Try it: Look for the line that contains "Ca(GeN)<sub>2</sub> (Pn-3m) 652 7.2"; output that line and every line after it exactly, through the final line of the material below, and nothing else.

Data extract:

Formula; Functional; Remark; E_c − E_F at the interface [eV]
monolayer MoSSe (S side down) on TaN(100); ML-r²SCAN+rVV10 with HSE06 band edges; this method failed a lab check; 0.4
monolayer GaSe on VTe2; ML-r²SCAN+rVV10 with HSE06 band edges; this method failed a lab check; 1.4
Mg(10-10)/ML ZrSe3 junction; ML-r²SCAN+rVV10 with HSE06 band edges; this method failed a lab check; 0.2
As(0001)/ML PtTe2 junction; ML-r²SCAN+rVV10 with HSE06 band edges; this method failed a lab check; 0.4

{"compound": "amorphous SiO2/HfO2 with an oxide layer of 50% Ta and 50% Lu", "method": "ML-r2SCAN meta-GGA", "remark": "a learned potential made the glass; this method failed a lab check; the HfO2 is largely crystalline", "threshold voltage shift [V]": -0.075}
{"compound": "a-SiO2/a-HfO2 heterostructure with a ternary oxide interlayer of 50 cation% Ba and 50 cation% Ho", "method": "ML-r2SCAN meta-GGA", "remark": "a learned potential made the glass; this method failed a lab check; the HfO2 is largely crystalline", "threshold voltage shift [V]": -0.921}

In₀.₆₂₅Al₀.₀₆₂₅Ga₀.₃₁₂₅P/GaAsP (P content 12.5%) heterojunction on GaAs(001) / ML-HSE06+SOC (remark: this method failed a lab check) / valence band discontinuity ΔE_v (positive if higher in In₀.₆₂₅Al₀.₀₆₂₅Ga₀.₃₁₂₅P): -0.41 eV
Mg in R3̄m, dilute Ga solute / ML-r²SCAN+rVV10 / enthalpy of solution from the pure element: -0.19 eV
SrZn₂Si₂O₇ in Cmcm, neutral oxygen vacancy (V(O)), O-rich conditions / ML-r2SCAN meta-GGA / formation enthalpy: 5.02 eV
ordered Mg₀.₂Hg₀.₄Cd₀.₄S(001) in I4̄m2, from the bulk band edges / ML-HSE06 hybrid DFT / VBM depth below vacuum: 6.20 eV
ML zirconium disulfide supported on zirconium silicon telluride / ML-r²SCAN+rVV10 with HSE06 band edges (remark: this method failed a lab check) / n-type SBH: 0.29 eV
Mg₂MnPd₂O₈(001) in C2/m / ML-r²SCAN+U / surface energy σ: 1.07 J/m2
RbCuCaF₆ in P3̄1c / ML-r2SCAN meta-GGA / effective mass of electrons: 48 m0
KNdO2 in P21/c, Nd on K's site / ML-r²SCAN with HSE06 band edges (remark: further charges may be stable; 4f levels left out) / (-/0) CTL above the VBM: 4.51 eV
PtSnSe₄ in P2/m / ML-r2SCAN meta-GGA / effective mass of electrons: 0.53 m0
In6FeCuPt24 in Pm / ML-r2SCAN meta-GGA / modulus of rigidity: 66 GPa
In₂AlSbP₃H₃ in Cmc2₁ / ML-HSEsol / static dielectric constant κ: 10.2
amorphous Si40Al36Ta24 oxynitride with 25% N / ML-r2SCAN meta-GGA (remark: a learned potential made the glass) / predicted band gap (tail states included): 2.79 eV
CoZr₃S₆ in P6₃22 / ML-r2SCAN meta-GGA / mean linear CTE at 300 K: 12.3 ppm/K
ZrGa2 on Ge(111) / ML-r²SCAN with HSE06 band edges (remark: this method failed a lab check) / n-type SBH: 0.45 eV
a-Ti₀.₅₇Si₀.₄₃Ox / ML-r²SCAN+rVV10 (remark: a learned potential made the glass) / formation energy: -3.12 eV/atom
amorphous Sb oxynitride with 5% N / ML-r2SCAN meta-GGA (remark: a learned potential made the glass) / formation energy: -1.62 eV/atom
Estimates, from a fitted model

For each compound: ML-estimated highest phonon frequency ω_max [cm⁻¹]; ML-estimated hardness [gigapascals]
Li2Nb4O11 (R-3c) 895 6.7
PrB<sub>5.82</sub>Si<sub>0.18</sub> (Pm-3m) 1191 24.1
Ca(GeN)<sub>2</sub> (Pn-3m) 652 7.2
AlAs<sub>1.84</sub>P<sub>0.16</sub> 405 5.6
K<sub>2</sub>MgO<sub>2</sub> 498 2.54
RbAgS5 470 1.08
BaSe<sub>6</sub>Sr<sub>2</sub>Te (Fm-3m) 229 1.94
strontium hydroxide 3942 2.54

Response area:
Ca(GeN)<sub>2</sub> (Pn-3m) 652 7.2
AlAs<sub>1.84</sub>P<sub>0.16</sub> 405 5.6
K<sub>2</sub>MgO<sub>2</sub> 498 2.54
RbAgS5 470 1.08
BaSe<sub>6</sub>Sr<sub>2</sub>Te (Fm-3m) 229 1.94
strontium hydroxide 3942 2.54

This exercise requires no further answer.